> THE PROBLEM: Up to and including the line that contains "Calculations on a neutral C", write out each line of the material from its first line, exactly.
(Beginning of INPUT FOR THIS TASK)
Computed values

MoWSeTe$_3$, freestanding sheet by PW91+SOC (remark: doubtful: it includes the strain energy of another functional's geometry) → E$_{mix}$ (reference: W$_2$SeTe$_3$ and Mo$_2$SeTe$_3$ sheets of the same type) 2.885 meV/atom
MoW3Se2Te6, sheet by PW91+SOC (remark: doubtful: it includes the strain energy of another functional's geometry) → E$_{mix}$ (reference: W$_2$SeTe$_3$ and Mo$_2$SeTe$_3$ sheets of the same type) 1.231 meV/atom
Calculations on a neutral Se vacancy defect in W3MoSe8 [No. 187] with r²SCAN+rVV10 yield a ΔM_tot per vacancy of 0.00 μ_B.

Calculations on a neutral Te vacancy defect in DyAgTe2 [No. 113] with r²SCAN+rVV10 (remark: 4f moments left out) yield a ΔM_tot per vacancy of 0.00 μ_B.

Calculations on a neutral Al vacancy in Cu2GaAlTe4 [I-4] with r²SCAN+rVV10 yield a ΔM_tot per vacancy of 0.00 μ_B.

Calculations on a neutral C vacancy defect in LuNbC2 [No. 166] with DFT-r2SCAN yield a ΔM_tot per vacancy of 0.00 μ_B.

With DFT-r2SCAN, we obtain for a neutral Ni vacancy defect in La2Ni2Ag [No. 65] a ΔM_tot per vacancy of 0.00 μ_B.

With r²SCAN+rVV10, we obtain for a neutral Ge vacancy defect in LiGe3SbTe5 [No. 160] a ΔM_tot per vacancy of 0.00 μ_B.

With DFT-r2SCAN, we obtain for a neutral S vacancy in Cu4TeS3 [P3m1] a ΔM_tot per vacancy of 0.00 μ_B.

Calculations on a neutral S vacancy in ZnAl2S4 [I-4] with DFT-r2SCAN yield a ΔM_tot per vacancy of 0.00 μ_B.

Calculations on a neutral Te vacancy defect in Pb3SnTe4 [No. 123] with r²SCAN+rVV10 yield a ΔM_tot per vacancy of 0.00 μ_B.

Calculations on a neutral Se vacancy defect in Cd3ZnSe4 [No. 215] with DFT-r2SCAN yield a ΔM_tot per vacancy of 0.00 μ_B.

Calculations on a neutral Ag vacancy defect in AgGaSeS [No. 9] with r²SCAN+rVV10 yield a ΔM_tot per vacancy of 0.00 μ_B.

With DFT-r2SCAN, we obtain for a neutral N vacancy in Ca2TaN3 [C2/c] a ΔM_tot per vacancy of 1 μ_B.

Calculations on a neutral Ni vacancy defect in FeCo4Ni7 [No. 2] with DFT-r2SCAN yield a ΔM_tot per vacancy of -0.45 μ_B.

With DFT-r2SCAN, we obtain for a neutral Nb vacancy defect in Nb2MoO8 [No. 1] a ΔM_tot per vacancy of 1 μ_B.

Calculations on a neutral Se vacancy in RuTeSe [P213] with DFT-r2SCAN yield a ΔM_tot per vacancy of 0.00 μ_B.

Calculations on a neutral O vacancy defect in orthorhombic perovskite ScVO3 with DFT-r2SCAN yield a ΔM_tot per vacancy of 0.00 μ_B.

Simulation summary

[r2SCAN ΔSCF on r2SCAN+rVV10 geometries] adsorbate-free β-Ga2O3(010), Cl atom (in ClMoO2; bonded to Mo, and to Ga of the surface) of the adsorbed product of the step MoO2Cl2 → MoO2Cl* + Cl*, coverage 0.73 per nm² (remark: not checked against measurements; the surface is metastable, as it has a lower form; the product may have lower forms): ΔBE(Cl 2p3/2) vs. Cl bonded to Mo in MoO2Cl2(g) = -1.44 eV, initial-state term of ΔEB(Cl 2p3/2) relative to Cl attached to Mo in MoO2Cl2 gas = -0.22 eV, final-state component ΔE_final of the Cl 2p3/2 shift from Cl bonded to Mo in MoO2Cl2 gas = -1.22 eV
[r2SCAN+rVV10//rev-vdW-DF2] dissociation step *CCCCC → *CCCC + *C on the Si-terminated (110) facet of Mo3Si (remark: the same calculation in rev-vdW-DF2 missed its lab check; the barrier may be far too high, as the path may not begin at the reactant's lowest pose): activation energy from the adsorbed reactant = 1.58 eV
[PBE0-D3(BJ)//ωB97X-D3(BJ)] gas-phase dissociative electron attachment e⁻ + SiH3(nBu) → SiH2(nBu)⁻ + H (remark: not checked against measurements): thermodynamic threshold energy at 0 K = 2.59 eV
[ωB97X-D3(BJ)] gaseous CH2CN⁺, singlet, cation of: cyanomethyl radical: net Hirshfeld charge on the CH2 fragment = 0.70 e, Hirshfeld atomic charge of the C with no bonds to H = 0.19 e, q_Hirshfeld(N) = 0.10 e
[r2SCAN+rVV10] m-HfO2 (100) slab in vacuum (P21/c, 6 cation layers), bare (remark: not checked against measurements; the k-mesh can miss a band edge): electron affinity E_vac − EC (bulk EC, avg. of both faces) = 3.38 eV
[DD-PBE0 on r2SCAN+rVV10 geometries] perovskite BaZrO3, (001) film at +1% biaxial strain, space group Fmmm (remark: not checked against measurements; its symmetry isn't settled): calculated E_gap = 4.98 eV
[ωB97M-V//ωB97X-D3(BJ)] Fe(CO)⁺ formation from gas-phase FeI(CO) (e⁻ + FeI(CO) → Fe(CO)⁺ + I + 2e⁻) (remark: not checked against measurements; unsure, as CCSD(T) disagrees): thermodynamic threshold energy at 0 K = 10.03 eV
[HISS] hexagonal La2O3, vacancy on the lanthanum sublattice, net spin 1 μB at charge -2 and 0 μB at charge -3 (remark: one charge is never the lowest (negative U); from an extrapolated curve; such values missed their lab check): Franck–Condon shift dFC in charge state -2, from the geometry of charge state -3 = 1.21 eV, Huang–Rhys factor S for relaxation in charge state -2 from the geometry of charge state -3 = 46
[transition-state theory on rev-vdW-DF2//r2SCAN+rVV10] Cu(111) (clean surface), reaction SiMe3(NHSiMe3) → SiMe3* + NHSiMe3* (SiMe3(NHSiMe3) = hexamethyldisilazane), 0.88 nm² cell, gas at 10 Pa (remark: this method missed its lab check on sticking probabilities; crowded by its periodic images; with estimated vibrations): decadic logarithm of the rate coefficient in s⁻¹ for reaction out of the adsorbed state at 250 °C = -6.1
[CCSD(T)//ωB97X-D3(BJ)] the gas-phase dissociative ionization e⁻ + CuCl(PH3) → Cu(PH3) + Cl⁺ + 2 e⁻ (remark: not checked against measurements): thermodynamic threshold energy at 0 K = 18.01 eV
[r²SCAN] ordered Hf0.5Zr0.5O2 (Pc), interstitial beryllium atom, an ordered alloy, in the lowest form on its migration path (remark: a rival form or path lies close; not checked against measurements): P_min (q = +2, EF at VBM), lowest principal value of the elastic dipole tensor Pij (P > 0 for expansion) = -4.2 eV, second-largest principal value of the elastic dipole tensor Pij at q = +2 with the Fermi level at the valence band edge (positive sign for expansion) = 5.1 eV, elastic dipole tensor, max. principal value (q = +2, EF at VBM, > 0 for expansion) = 14.8 eV
[HSE06 on r2SCAN geometries] low-density a-InGaZnO4 model with ρ = 5.53 g·cm⁻³, In atom (bonded to 6 O at 2.10 to 2.40 Å), defect-free, quenched sample 3 (remark: such values missed their lab check, which had only other elements; a learned potential made the glass): ¹¹⁵In C_Q = 189 MHz
[scalar-relativistic Hartree-Fock] Ar + Y system (two neutral atoms in free space), lowest electronic state found, spin-unrestricted (remark: unlike r2SCAN's): number of unpaired electrons (nα − nβ) at r = 0.25 Å = 3, number of unpaired electrons (nα − nβ) at r = 0.3 Å = 3, number of unpaired electrons (nα − nβ) at r = 0.35 Å = 3, number of unpaired electrons (nα − nβ) at r = 0.9 Å = 5, number of unpaired electrons (nα − nβ) at r = 1.1 Å = 5
[transition-state theory on optB88-vdW//r2SCAN+rVV10] amorphous SiO2 with 4.1 OH per nm², carrying the product of O-H* + RuCp2 → O-Ru(C5H5)* + CpH, reaction Ru(C5H5)* + H2 → RuH* + CpH, 1.45 nm² cell, gas at 10 Pa (remark: not checked against measurements; a lower path may exist; a structure isn't fully relaxed; one patch of a glass that a learned potential made; the precursor's own reaction is doubtful; the product can fall back, so it assumes a further step that takes 1 s; the slab has a lower form): lg(r_net / s⁻¹) per site, competing pathways excluded, T = 150 °C = -13.9, lg(r_net / s⁻¹) per site, competing pathways excluded, T = 250 °C = -13.4, lg(r_net / s⁻¹) per site, competing pathways excluded, T = 350 °C = -13.1, lg(r_net / s⁻¹) per site, competing pathways excluded, T = 450 °C = -12.8
[optB88-vdW//r2SCAN+rVV10] TiN (100), bare, reaction Mo(cht)(CO)3 → C10H7MoO3* + H* (by C-H scission, on the surface's metal atoms; Mo(cht)(CO)3 = tricarbonyl(cycloheptatriene)molybdenum) at a full inhibitor layer of butanal (bound by butanal → C4H7O* + ½ H2; 5.6 per nm²), 1.78 nm² cell (remark: not checked against measurements; a higher saddle may lie on the way; its electronic state is in doubt): activation barrier from the adsorbed state = 3.97 eV
[r2SCAN+rVV10] Sc-doped layered hexagonal AlN (33.3% of cation sites, layers held flat), stress-free, one quasi-random Al32Sc16N48 cell: unit-cell volume per cation site = 21.79 Å³, axial ratio = 1.249
[r²SCAN] B-Ta2O5, nitrogen atom occupying an oxygen lattice site, on the 8f site with 2 Ta neighbours at a mean 1.92 Å (remark: this charge state isn't settled): QTAIM charge of the N atom with the defect in the +5 charge state = 0.53 e, QTAIM charge of the N atom with the defect in the +2 charge state = -0.45 e, QTAIM charge of the N atom with the defect in the -1 charge state = -1.35 e
[harmonic transition-state theory on rev-vdW-DF2] the reaction MoH2* + H* → MoH* + H2* on Si-terminated hexagonal MoSi2(10-11) (remark: this method missed its lab check on barriers; the saddle is only one stage's, and another may be higher; DFT didn't follow the whole path): log10 of the site-normalized backward rate constant in s⁻¹ at unit coverages, 300 °C = 10.1
[r²SCAN] Sc-doped wurtzite GaN with Sc on 50% of cation sites, (0001) film at +2% biaxial strain, one quasi-random Ga24Sc24N48 cell (remark: not checked against measurements): static dielectric constant perpendicular to c at fixed strain = 11.66, εzz (static, z ∥ c) at constant strain = 18.67
[ωB97M-V//ωB97X-D3(BJ)] gaseous GeMe3(NSi2H6), name: (disilylamino)trimethylgermane: nitrogen 2p content of the orbital vacated by vertical electron removal = 62 %, hydrogen 1s content of the orbital vacated by vertical electron removal = 21 %, carbon 2p content of the orbital vacated by vertical electron removal = 12 %, root-mean-square radius of the orbital emptied on vertical ionisation = 2.0 Å
[scalar-relativistic r2SCAN] Cd + Ta system (two neutral atoms in free space), lowest electronic state found, spin-unrestricted: ⟨S²⟩(R = 0.4 Å) = 1.78, ⟨S²⟩(R = 0.45 Å) = 3.76, ⟨S²⟩(R = 0.5 Å) = 3.76, ⟨S²⟩(R = 0.6 Å) = 8.76, ⟨S²⟩(R = 0.7 Å) = 3.77, ⟨S²⟩(R = 0.8 Å) = 3.77
[HSE] As dangling bond (backed by one As, one Ga and one In) with added Cl near the interface of Al2O3 on As-terminated In0.5Ga0.5As(001), 0.9 Å into the In0.5Ga0.5As from interface 1, the upper As-terminated (001) face of In0.5Ga0.5As against Al2O3 (remark: one site in one model; one charge is only metastable; a lower structure may be missing; the passivant doesn't stay bonded at the defect; the defect moves or rebonds away from this site; a nearby site is lower; a lower state of another sort isn't counted; this method missed its lab check): thermodynamic charge-state transition energy (0/-1) from the valence band top of In0.5Ga0.5As = -0.15 eV
[ωB97M-V//ωB97X-D3(BJ)] TeI⁺ formation from gas-phase TeI2 (e⁻ + TeI2 → TeI⁺ + I + 2e⁻) (remark: not checked against measurements): thermodynamic threshold energy at 0 K = 9.87 eV
[r2SCAN+rVV10//rev-vdW-DF2] adlayer of RuCp on Ru/Si-terminated CsCl-type RuSi(110), 0.97 nm² cell (remark: not checked against measurements; lies above a mixture of thinner and denser layers in rev-vdW-DF2; may be too high, as it was run without spin): E_f per adsorbate at 2.1 nm⁻² (average, referenced to Ru(s), CH4(g) and H2(g)) = 6.00 eV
(End of INPUT FOR THIS TASK)
> ANSWER:
Computed values

MoWSeTe$_3$, freestanding sheet by PW91+SOC (remark: doubtful: it includes the strain energy of another functional's geometry) → E$_{mix}$ (reference: W$_2$SeTe$_3$ and Mo$_2$SeTe$_3$ sheets of the same type) 2.885 meV/atom
MoW3Se2Te6, sheet by PW91+SOC (remark: doubtful: it includes the strain energy of another functional's geometry) → E$_{mix}$ (reference: W$_2$SeTe$_3$ and Mo$_2$SeTe$_3$ sheets of the same type) 1.231 meV/atom
Calculations on a neutral Se vacancy defect in W3MoSe8 [No. 187] with r²SCAN+rVV10 yield a ΔM_tot per vacancy of 0.00 μ_B.

Calculations on a neutral Te vacancy defect in DyAgTe2 [No. 113] with r²SCAN+rVV10 (remark: 4f moments left out) yield a ΔM_tot per vacancy of 0.00 μ_B.

Calculations on a neutral Al vacancy in Cu2GaAlTe4 [I-4] with r²SCAN+rVV10 yield a ΔM_tot per vacancy of 0.00 μ_B.

Calculations on a neutral C vacancy defect in LuNbC2 [No. 166] with DFT-r2SCAN yield a ΔM_tot per vacancy of 0.00 μ_B.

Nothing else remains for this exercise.